◆ **YOUR TASK**: Take the line that contains "Crystal; Symmetry; Method; Result" and every line after it in the material below, and quote them exactly.
Start of DATASET EXTRACT
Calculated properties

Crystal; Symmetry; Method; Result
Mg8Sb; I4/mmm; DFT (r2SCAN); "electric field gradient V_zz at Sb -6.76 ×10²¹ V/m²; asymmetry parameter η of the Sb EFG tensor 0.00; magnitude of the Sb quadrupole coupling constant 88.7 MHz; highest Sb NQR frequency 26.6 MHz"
End of DATASET EXTRACT
◆ **RESULT**:
Crystal; Symmetry; Method; Result
Mg8Sb; I4/mmm; DFT (r2SCAN); "electric field gradient V_zz at Sb -6.76 ×10²¹ V/m²; asymmetry parameter η of the Sb EFG tensor 0.00; magnitude of the Sb quadrupole coupling constant 88.7 MHz; highest Sb NQR frequency 26.6 MHz"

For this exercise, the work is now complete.